*Task description:*
Repeat exactly the lines of the entries below from the one with "Sr₂CuP₂O₈(001) & C2/m, no." through the one with "Zr₃C₂O & C2/m, no.", both ends included, and nothing else.

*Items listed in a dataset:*
• • • • •
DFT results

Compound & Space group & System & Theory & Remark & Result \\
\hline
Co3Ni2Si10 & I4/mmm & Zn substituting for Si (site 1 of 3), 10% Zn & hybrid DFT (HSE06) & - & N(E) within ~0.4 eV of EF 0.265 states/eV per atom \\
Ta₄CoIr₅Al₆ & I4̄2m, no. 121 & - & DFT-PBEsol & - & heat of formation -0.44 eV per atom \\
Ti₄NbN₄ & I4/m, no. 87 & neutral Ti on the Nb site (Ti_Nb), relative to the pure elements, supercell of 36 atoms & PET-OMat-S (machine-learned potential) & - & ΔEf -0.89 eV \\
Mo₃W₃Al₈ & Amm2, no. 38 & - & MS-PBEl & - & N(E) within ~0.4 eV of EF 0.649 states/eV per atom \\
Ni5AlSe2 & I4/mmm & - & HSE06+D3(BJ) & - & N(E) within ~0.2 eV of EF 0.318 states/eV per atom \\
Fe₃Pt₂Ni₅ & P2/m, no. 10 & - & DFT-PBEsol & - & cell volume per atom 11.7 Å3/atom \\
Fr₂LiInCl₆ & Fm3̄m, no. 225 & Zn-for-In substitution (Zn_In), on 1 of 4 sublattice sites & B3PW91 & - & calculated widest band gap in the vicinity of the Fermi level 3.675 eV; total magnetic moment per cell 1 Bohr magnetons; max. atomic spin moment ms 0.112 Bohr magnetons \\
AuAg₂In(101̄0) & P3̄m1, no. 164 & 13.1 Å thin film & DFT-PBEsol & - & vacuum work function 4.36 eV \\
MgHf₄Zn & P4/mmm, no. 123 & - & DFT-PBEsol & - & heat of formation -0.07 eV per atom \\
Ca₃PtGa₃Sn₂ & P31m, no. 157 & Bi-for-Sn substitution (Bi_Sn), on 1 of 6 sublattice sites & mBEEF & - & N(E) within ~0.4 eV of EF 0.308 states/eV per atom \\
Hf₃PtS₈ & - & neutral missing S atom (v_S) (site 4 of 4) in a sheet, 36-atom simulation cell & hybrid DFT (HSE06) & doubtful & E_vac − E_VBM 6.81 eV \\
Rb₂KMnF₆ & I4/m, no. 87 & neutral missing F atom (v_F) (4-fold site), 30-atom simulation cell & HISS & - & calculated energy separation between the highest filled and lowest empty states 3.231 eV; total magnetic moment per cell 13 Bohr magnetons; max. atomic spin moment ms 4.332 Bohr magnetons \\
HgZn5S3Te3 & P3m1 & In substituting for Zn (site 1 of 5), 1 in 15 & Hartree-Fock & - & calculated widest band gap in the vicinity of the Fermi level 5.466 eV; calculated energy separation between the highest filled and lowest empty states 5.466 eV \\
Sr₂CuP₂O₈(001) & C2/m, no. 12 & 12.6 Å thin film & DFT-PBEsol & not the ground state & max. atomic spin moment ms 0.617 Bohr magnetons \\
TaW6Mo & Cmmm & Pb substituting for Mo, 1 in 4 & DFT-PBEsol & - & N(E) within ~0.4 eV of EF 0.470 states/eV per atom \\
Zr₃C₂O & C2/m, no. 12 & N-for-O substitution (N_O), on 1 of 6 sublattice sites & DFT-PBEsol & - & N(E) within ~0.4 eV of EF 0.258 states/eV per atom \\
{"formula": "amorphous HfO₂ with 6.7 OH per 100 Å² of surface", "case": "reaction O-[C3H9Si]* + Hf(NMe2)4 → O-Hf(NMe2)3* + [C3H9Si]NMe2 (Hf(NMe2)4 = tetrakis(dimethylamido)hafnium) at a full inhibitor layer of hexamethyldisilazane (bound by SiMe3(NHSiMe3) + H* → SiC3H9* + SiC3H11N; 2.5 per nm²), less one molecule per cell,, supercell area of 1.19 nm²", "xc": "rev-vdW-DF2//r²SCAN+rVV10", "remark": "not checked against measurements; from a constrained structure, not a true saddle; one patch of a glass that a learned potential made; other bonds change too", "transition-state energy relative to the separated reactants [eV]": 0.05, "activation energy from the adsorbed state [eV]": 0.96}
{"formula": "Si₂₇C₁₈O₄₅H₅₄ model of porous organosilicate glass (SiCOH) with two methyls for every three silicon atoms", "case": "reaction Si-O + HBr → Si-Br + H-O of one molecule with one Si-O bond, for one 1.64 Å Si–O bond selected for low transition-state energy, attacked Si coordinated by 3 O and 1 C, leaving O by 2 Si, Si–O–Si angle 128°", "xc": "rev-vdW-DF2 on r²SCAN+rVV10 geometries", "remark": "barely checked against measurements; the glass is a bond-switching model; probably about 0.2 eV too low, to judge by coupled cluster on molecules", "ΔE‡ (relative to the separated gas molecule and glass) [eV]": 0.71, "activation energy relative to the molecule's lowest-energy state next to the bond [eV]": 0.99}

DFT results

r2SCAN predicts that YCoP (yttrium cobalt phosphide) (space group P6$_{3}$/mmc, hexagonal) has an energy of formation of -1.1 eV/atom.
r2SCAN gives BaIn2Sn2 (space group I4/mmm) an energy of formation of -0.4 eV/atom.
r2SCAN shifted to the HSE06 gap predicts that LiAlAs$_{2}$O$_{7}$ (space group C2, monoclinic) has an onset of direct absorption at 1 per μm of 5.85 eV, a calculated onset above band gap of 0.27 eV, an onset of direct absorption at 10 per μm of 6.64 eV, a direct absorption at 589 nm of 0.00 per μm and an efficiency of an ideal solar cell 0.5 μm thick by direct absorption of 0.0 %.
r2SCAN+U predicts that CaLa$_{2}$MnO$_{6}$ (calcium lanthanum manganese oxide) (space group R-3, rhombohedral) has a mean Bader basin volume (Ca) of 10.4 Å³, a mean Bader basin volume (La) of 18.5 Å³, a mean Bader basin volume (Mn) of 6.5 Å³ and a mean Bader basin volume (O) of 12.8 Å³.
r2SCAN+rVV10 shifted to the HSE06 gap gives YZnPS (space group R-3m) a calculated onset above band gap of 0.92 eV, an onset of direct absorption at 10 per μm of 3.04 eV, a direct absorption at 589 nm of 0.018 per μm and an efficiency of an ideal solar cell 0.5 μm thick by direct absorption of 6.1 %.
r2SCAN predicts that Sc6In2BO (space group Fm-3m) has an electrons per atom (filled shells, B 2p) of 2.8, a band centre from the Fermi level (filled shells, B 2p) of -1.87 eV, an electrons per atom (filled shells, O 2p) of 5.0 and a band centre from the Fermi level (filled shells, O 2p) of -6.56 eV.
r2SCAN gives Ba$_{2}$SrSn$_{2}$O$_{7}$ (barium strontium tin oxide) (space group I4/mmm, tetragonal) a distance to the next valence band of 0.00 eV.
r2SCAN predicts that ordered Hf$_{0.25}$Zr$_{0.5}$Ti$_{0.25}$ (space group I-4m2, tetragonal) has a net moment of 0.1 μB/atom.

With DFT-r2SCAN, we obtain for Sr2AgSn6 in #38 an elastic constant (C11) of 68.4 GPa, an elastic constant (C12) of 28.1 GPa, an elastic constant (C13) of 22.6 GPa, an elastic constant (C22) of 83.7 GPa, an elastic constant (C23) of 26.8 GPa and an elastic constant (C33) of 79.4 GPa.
• • • • •
*Task solution:*
Sr₂CuP₂O₈(001) & C2/m, no. 12 & 12.6 Å thin film & DFT-PBEsol & not the ground state & max. atomic spin moment ms 0.617 Bohr magnetons \\
TaW6Mo & Cmmm & Pb substituting for Mo, 1 in 4 & DFT-PBEsol & - & N(E) within ~0.4 eV of EF 0.470 states/eV per atom \\
Zr₃C₂O & C2/m, no. 12 & N-for-O substitution (N_O), on 1 of 6 sublattice sites & DFT-PBEsol & - & N(E) within ~0.4 eV of EF 0.258 states/eV per atom \\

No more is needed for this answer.